Tally how many lines of these entries hold the string "slab". Return the number alone.

***** Information

Computed values

| Compound | Case | Method | Remark | Result |
|---|---|---|---|---|
| Si(100)-(2×1)-H phase with all dimers doubly occupied as H–Si–Si–H | band of the rock of CH3 bonded to N (mixed with the rock of CH3 bonded to C; the lower in wavenumber of 2 such; 5 modes per cell) at the reacting site after the step Si-H* + Hf(NEtMe)4 → Si-Hf(NEtMe)3* + HNEtMe, lateral cell size 1.2 nm² | PBEsol | not checked against measurements; the product may have lower forms | infrared intensity per cell for polarization perpendicular to the surface 5.0 km/mol |
| amorphous SiO2 with 4.1 OH/nm² | band of the O-C stretch of CH3 bonded to O (mixed with the bend of OH bonded to Si; skeletal bend at Si bonded to C and three O; 2 modes per cell) at the reacting site after the step O-H* + Si(nPr)(OMe)3 → O-Si(nPr)(OMe)2* + MeOH, lateral cell size 1.5 nm² | rev-vdW-DF2 | not checked against measurements; one small patch, and a learned potential made the glass; the product may have lower forms | infrared intensity per cell for polarization perpendicular to the surface 66 km/mol |
| aminated monoclinic HfO2(001), with 3.8 bridging NH2 and 3.8 bridging OH per nm² | band of the bend of OH bonded to two Hf (the lower in wavenumber of 2 such; 4 modes per cell), lateral cell size 1.1 nm² | PBEsol | not checked against measurements | infrared intensity per cell for polarization perpendicular to the surface 52 km/mol |
| adsorbate-free α-Al2O3(0001) | band of the rock of CH3 bonded to N (mixed with the antisymmetric deformation of CH3 bonded to N; the highest in wavenumber of 3 such; one mode per cell) at the reacting site after the step SiMe3(NMe2) → SiMe3* + NMe2*, lateral cell size 1.4 nm² | PBEsol | not checked against measurements; the product may have lower forms; rough, from few k-points | per-cell infrared absorption intensity summed over x and y in the surface plane 12 km/mol |
| β-Si3N4(0001) covered with NH2 (6.0 nm⁻²) and NH (6.0 nm⁻²) | band of the C-C stretch of CH bonded to two C and Hf (mixed with the bend of CH bonded to two C and Hf; C-C stretch of CH3 bonded to C; the 3rd highest in wavenumber of 3 such; one mode per cell) at the reacting site after the step N-H* + Hf(MeCp)2Me(OMe) → N-Hf(MeCp)2(OMe)* + CH4, lateral cell size 1.5 nm² | rev-vdW-DF2 | not checked against measurements; the product may have lower forms | infrared intensity per cell for polarization perpendicular to the surface 0.0 km/mol |
| (OH + H)/Ge(100)-(2×1) with one pair on every dimer and all pairs oriented alike along the row | band of the Ge-O stretch of O bonded to Ge and Hf (mixed with the Hf-O stretch of O bonded to Ge and Hf; one mode per cell) at the reacting site after the step O-H* + Hf(NEtMe)4 → O-Hf(NEtMe)3* + HNEtMe, lateral cell size 1.3 nm² | r2SCAN+rVV10 | not checked against measurements; this method's intensities are noisy on Si and Ge, and weak ones by twofold or more; the product may have lower forms | infrared intensity per cell for polarization perpendicular to the surface 200 km/mol |
| AlN(10-10) slab with a single H adsorbed on every top-layer N and a single NH2 on every top-layer Al | band of the N-H stretch of hydrogen-bonded NH bonded to three Al (one mode per cell) at the reacting site after the step N-H* + HfCl4 → N-HfCl3* + HCl, lateral cell size 0.9 nm² | rev-vdW-DF2 | not checked against measurements; the product may have lower forms | infrared intensity per cell for polarization perpendicular to the surface 35 km/mol |
| clean Mo(110) | band of the symmetric C-H stretch of CH3 bonded to C (one mode per cell) at the reacting site after the step EtSH → SEt* + H* (EtSH dissociates at a bond to H), lateral cell size 1.1 nm² | r2SCAN+rVV10 | not checked against measurements; the product may have lower forms | infrared intensity per cell for polarization perpendicular to the surface 0.2 km/mol |
| hydroxylated monoclinic ZrO2(-111) slab carrying 4.5 bridging OH groups per square nanometer | band of the bend of OH bonded to two Zr (the 4th highest in wavenumber of 4 such; one mode per cell) at the reacting site after the step O-H* + MoO2Cl2 → O-MoO2Cl* + HCl, lateral cell size 1.3 nm² | PBEsol | not checked against measurements; the product may have lower forms | infrared intensity per cell for polarization perpendicular to the surface 17 km/mol |
| clean Cu(111) | band of the C-H stretch of CH bonded to two C and Cu (one mode per cell) at the reacting site after the step aniline → NHPh* + H* (aniline dissociates at a bond to H), lateral cell size 0.9 nm² | rev-vdW-DF2 | not checked against measurements; the product may have lower forms | infrared intensity per cell for polarization perpendicular to the surface 0.3 km/mol |
| clean Ru(0001) | band of the antisymmetric deformation of CH3 bonded to N (the lower in wavenumber of 2 such; 2 modes per cell) at the reacting site before the step NMe2* + H* → HNMe2 (earlier: HNMe2 dissociates at a bond to H), lateral cell size 1.0 nm² | PBEsol | not checked against measurements | infrared intensity per cell for polarization perpendicular to the surface 0.1 km/mol |
| bixbyite In2O3(111) hydroxylated to 3.4 bridging OH groups per nm² | band of the Mo-Cl stretch of Cl bonded to Mo (mixed with the skeletal bend at Mo bonded to Cl and three O; one mode per cell) at the reacting site after the step O-H* + MoO2Cl2 → O-MoO2Cl* + HCl, lateral cell size 1.8 nm² | r2SCAN+rVV10 | not checked against measurements; the product may have lower forms | infrared intensity per cell for polarization perpendicular to the surface 68 km/mol |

**********

Exercise output:
2